**What you have to do**
Your task is to write out the full listing once more, exactly.
Data to process Start Marker
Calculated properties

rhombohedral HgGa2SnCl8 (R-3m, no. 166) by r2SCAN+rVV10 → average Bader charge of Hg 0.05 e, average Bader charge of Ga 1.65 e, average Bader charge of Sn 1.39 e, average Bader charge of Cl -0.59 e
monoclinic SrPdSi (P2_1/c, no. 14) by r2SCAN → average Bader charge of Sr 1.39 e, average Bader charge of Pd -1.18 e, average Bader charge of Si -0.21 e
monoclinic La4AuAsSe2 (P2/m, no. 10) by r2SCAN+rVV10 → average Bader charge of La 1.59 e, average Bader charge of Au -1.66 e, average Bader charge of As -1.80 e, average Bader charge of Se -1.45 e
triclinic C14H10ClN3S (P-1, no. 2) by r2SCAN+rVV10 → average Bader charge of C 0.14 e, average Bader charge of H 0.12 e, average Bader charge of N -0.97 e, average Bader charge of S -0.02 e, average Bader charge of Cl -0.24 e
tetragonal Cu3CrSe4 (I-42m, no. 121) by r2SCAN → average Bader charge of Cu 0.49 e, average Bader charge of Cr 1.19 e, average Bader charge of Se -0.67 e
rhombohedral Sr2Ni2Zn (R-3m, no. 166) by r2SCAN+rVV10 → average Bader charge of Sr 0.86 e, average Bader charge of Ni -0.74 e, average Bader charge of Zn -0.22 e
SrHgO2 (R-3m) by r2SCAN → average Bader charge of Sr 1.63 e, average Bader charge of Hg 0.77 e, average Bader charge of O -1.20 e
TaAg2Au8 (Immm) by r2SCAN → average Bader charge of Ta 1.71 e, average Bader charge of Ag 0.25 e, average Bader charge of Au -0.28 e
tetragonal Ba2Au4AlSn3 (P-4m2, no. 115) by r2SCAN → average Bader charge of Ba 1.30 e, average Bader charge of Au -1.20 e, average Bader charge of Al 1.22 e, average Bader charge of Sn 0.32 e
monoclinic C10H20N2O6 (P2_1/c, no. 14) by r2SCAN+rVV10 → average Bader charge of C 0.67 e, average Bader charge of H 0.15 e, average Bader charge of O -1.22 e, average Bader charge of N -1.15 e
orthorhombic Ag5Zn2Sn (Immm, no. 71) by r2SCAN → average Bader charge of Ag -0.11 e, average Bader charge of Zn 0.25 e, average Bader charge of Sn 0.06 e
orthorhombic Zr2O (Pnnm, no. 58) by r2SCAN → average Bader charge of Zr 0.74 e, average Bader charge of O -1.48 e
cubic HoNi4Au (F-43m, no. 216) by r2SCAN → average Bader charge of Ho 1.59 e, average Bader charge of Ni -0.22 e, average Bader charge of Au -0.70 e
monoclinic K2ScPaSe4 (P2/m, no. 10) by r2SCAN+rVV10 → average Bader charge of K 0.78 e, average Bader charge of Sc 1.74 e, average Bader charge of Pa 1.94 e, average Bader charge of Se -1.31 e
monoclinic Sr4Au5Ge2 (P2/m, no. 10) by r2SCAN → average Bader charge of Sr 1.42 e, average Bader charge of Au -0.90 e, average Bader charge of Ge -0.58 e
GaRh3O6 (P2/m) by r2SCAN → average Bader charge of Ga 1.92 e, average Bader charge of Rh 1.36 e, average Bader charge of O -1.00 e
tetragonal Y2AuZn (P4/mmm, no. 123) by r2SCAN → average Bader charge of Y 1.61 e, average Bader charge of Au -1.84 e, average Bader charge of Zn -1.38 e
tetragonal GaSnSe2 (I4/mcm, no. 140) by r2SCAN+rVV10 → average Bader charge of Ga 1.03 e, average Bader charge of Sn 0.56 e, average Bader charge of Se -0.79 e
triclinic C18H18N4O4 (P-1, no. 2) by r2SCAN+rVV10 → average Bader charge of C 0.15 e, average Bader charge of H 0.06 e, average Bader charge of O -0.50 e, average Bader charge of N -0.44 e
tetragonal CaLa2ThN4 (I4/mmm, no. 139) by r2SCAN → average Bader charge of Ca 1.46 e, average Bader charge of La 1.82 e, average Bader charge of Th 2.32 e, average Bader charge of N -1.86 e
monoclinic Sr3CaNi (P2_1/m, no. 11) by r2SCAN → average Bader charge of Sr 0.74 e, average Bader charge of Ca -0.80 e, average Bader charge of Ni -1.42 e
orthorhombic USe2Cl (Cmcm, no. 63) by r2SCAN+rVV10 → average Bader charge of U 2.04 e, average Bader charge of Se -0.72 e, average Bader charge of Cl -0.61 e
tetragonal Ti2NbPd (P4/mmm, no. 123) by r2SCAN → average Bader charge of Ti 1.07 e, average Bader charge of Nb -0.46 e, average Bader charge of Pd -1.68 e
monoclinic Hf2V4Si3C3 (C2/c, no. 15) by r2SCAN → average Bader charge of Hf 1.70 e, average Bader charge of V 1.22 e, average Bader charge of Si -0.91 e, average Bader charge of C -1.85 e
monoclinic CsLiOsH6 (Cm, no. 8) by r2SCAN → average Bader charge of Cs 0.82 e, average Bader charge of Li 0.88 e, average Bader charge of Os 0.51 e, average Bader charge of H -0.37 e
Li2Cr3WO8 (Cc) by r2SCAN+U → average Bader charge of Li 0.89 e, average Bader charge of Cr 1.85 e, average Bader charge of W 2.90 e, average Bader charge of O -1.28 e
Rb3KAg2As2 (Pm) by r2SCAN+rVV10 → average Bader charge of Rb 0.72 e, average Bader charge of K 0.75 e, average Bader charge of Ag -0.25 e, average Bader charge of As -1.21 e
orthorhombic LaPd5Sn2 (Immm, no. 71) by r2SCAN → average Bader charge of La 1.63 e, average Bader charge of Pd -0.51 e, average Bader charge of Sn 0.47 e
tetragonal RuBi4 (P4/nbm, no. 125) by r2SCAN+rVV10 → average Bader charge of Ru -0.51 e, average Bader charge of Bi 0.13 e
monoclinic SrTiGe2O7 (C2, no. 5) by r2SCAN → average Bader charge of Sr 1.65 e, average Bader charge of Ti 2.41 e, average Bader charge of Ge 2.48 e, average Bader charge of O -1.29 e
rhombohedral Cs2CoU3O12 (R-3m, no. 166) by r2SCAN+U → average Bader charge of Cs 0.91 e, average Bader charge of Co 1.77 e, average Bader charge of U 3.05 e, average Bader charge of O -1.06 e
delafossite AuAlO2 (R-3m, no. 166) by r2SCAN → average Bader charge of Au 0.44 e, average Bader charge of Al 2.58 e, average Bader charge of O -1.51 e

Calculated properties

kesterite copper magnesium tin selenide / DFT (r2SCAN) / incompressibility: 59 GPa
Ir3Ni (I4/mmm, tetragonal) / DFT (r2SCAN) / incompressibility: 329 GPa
Data to process End Marker
**Task solution**
Calculated properties

rhombohedral HgGa2SnCl8 (R-3m, no. 166) by r2SCAN+rVV10 → average Bader charge of Hg 0.05 e, average Bader charge of Ga 1.65 e, average Bader charge of Sn 1.39 e, average Bader charge of Cl -0.59 e
monoclinic SrPdSi (P2_1/c, no. 14) by r2SCAN → average Bader charge of Sr 1.39 e, average Bader charge of Pd -1.18 e, average Bader charge of Si -0.21 e
monoclinic La4AuAsSe2 (P2/m, no. 10) by r2SCAN+rVV10 → average Bader charge of La 1.59 e, average Bader charge of Au -1.66 e, average Bader charge of As -1.80 e, average Bader charge of Se -1.45 e
triclinic C14H10ClN3S (P-1, no. 2) by r2SCAN+rVV10 → average Bader charge of C 0.14 e, average Bader charge of H 0.12 e, average Bader charge of N -0.97 e, average Bader charge of S -0.02 e, average Bader charge of Cl -0.24 e
tetragonal Cu3CrSe4 (I-42m, no. 121) by r2SCAN → average Bader charge of Cu 0.49 e, average Bader charge of Cr 1.19 e, average Bader charge of Se -0.67 e
rhombohedral Sr2Ni2Zn (R-3m, no. 166) by r2SCAN+rVV10 → average Bader charge of Sr 0.86 e, average Bader charge of Ni -0.74 e, average Bader charge of Zn -0.22 e
SrHgO2 (R-3m) by r2SCAN → average Bader charge of Sr 1.63 e, average Bader charge of Hg 0.77 e, average Bader charge of O -1.20 e
TaAg2Au8 (Immm) by r2SCAN → average Bader charge of Ta 1.71 e, average Bader charge of Ag 0.25 e, average Bader charge of Au -0.28 e
tetragonal Ba2Au4AlSn3 (P-4m2, no. 115) by r2SCAN → average Bader charge of Ba 1.30 e, average Bader charge of Au -1.20 e, average Bader charge of Al 1.22 e, average Bader charge of Sn 0.32 e
monoclinic C10H20N2O6 (P2_1/c, no. 14) by r2SCAN+rVV10 → average Bader charge of C 0.67 e, average Bader charge of H 0.15 e, average Bader charge of O -1.22 e, average Bader charge of N -1.15 e
orthorhombic Ag5Zn2Sn (Immm, no. 71) by r2SCAN → average Bader charge of Ag -0.11 e, average Bader charge of Zn 0.25 e, average Bader charge of Sn 0.06 e
orthorhombic Zr2O (Pnnm, no. 58) by r2SCAN → average Bader charge of Zr 0.74 e, average Bader charge of O -1.48 e
cubic HoNi4Au (F-43m, no. 216) by r2SCAN → average Bader charge of Ho 1.59 e, average Bader charge of Ni -0.22 e, average Bader charge of Au -0.70 e
monoclinic K2ScPaSe4 (P2/m, no. 10) by r2SCAN+rVV10 → average Bader charge of K 0.78 e, average Bader charge of Sc 1.74 e, average Bader charge of Pa 1.94 e, average Bader charge of Se -1.31 e
monoclinic Sr4Au5Ge2 (P2/m, no. 10) by r2SCAN → average Bader charge of Sr 1.42 e, average Bader charge of Au -0.90 e, average Bader charge of Ge -0.58 e
GaRh3O6 (P2/m) by r2SCAN → average Bader charge of Ga 1.92 e, average Bader charge of Rh 1.36 e, average Bader charge of O -1.00 e
tetragonal Y2AuZn (P4/mmm, no. 123) by r2SCAN → average Bader charge of Y 1.61 e, average Bader charge of Au -1.84 e, average Bader charge of Zn -1.38 e
tetragonal GaSnSe2 (I4/mcm, no. 140) by r2SCAN+rVV10 → average Bader charge of Ga 1.03 e, average Bader charge of Sn 0.56 e, average Bader charge of Se -0.79 e
triclinic C18H18N4O4 (P-1, no. 2) by r2SCAN+rVV10 → average Bader charge of C 0.15 e, average Bader charge of H 0.06 e, average Bader charge of O -0.50 e, average Bader charge of N -0.44 e
tetragonal CaLa2ThN4 (I4/mmm, no. 139) by r2SCAN → average Bader charge of Ca 1.46 e, average Bader charge of La 1.82 e, average Bader charge of Th 2.32 e, average Bader charge of N -1.86 e
monoclinic Sr3CaNi (P2_1/m, no. 11) by r2SCAN → average Bader charge of Sr 0.74 e, average Bader charge of Ca -0.80 e, average Bader charge of Ni -1.42 e
orthorhombic USe2Cl (Cmcm, no. 63) by r2SCAN+rVV10 → average Bader charge of U 2.04 e, average Bader charge of Se -0.72 e, average Bader charge of Cl -0.61 e
tetragonal Ti2NbPd (P4/mmm, no. 123) by r2SCAN → average Bader charge of Ti 1.07 e, average Bader charge of Nb -0.46 e, average Bader charge of Pd -1.68 e
monoclinic Hf2V4Si3C3 (C2/c, no. 15) by r2SCAN → average Bader charge of Hf 1.70 e, average Bader charge of V 1.22 e, average Bader charge of Si -0.91 e, average Bader charge of C -1.85 e
monoclinic CsLiOsH6 (Cm, no. 8) by r2SCAN → average Bader charge of Cs 0.82 e, average Bader charge of Li 0.88 e, average Bader charge of Os 0.51 e, average Bader charge of H -0.37 e
Li2Cr3WO8 (Cc) by r2SCAN+U → average Bader charge of Li 0.89 e, average Bader charge of Cr 1.85 e, average Bader charge of W 2.90 e, average Bader charge of O -1.28 e
Rb3KAg2As2 (Pm) by r2SCAN+rVV10 → average Bader charge of Rb 0.72 e, average Bader charge of K 0.75 e, average Bader charge of Ag -0.25 e, average Bader charge of As -1.21 e
orthorhombic LaPd5Sn2 (Immm, no. 71) by r2SCAN → average Bader charge of La 1.63 e, average Bader charge of Pd -0.51 e, average Bader charge of Sn 0.47 e
tetragonal RuBi4 (P4/nbm, no. 125) by r2SCAN+rVV10 → average Bader charge of Ru -0.51 e, average Bader charge of Bi 0.13 e
monoclinic SrTiGe2O7 (C2, no. 5) by r2SCAN → average Bader charge of Sr 1.65 e, average Bader charge of Ti 2.41 e, average Bader charge of Ge 2.48 e, average Bader charge of O -1.29 e
rhombohedral Cs2CoU3O12 (R-3m, no. 166) by r2SCAN+U → average Bader charge of Cs 0.91 e, average Bader charge of Co 1.77 e, average Bader charge of U 3.05 e, average Bader charge of O -1.06 e
delafossite AuAlO2 (R-3m, no. 166) by r2SCAN → average Bader charge of Au 0.44 e, average Bader charge of Al 2.58 e, average Bader charge of O -1.51 e

Calculated properties

kesterite copper magnesium tin selenide / DFT (r2SCAN) / incompressibility: 59 GPa
Ir3Ni (I4/mmm, tetragonal) / DFT (r2SCAN) / incompressibility: 329 GPa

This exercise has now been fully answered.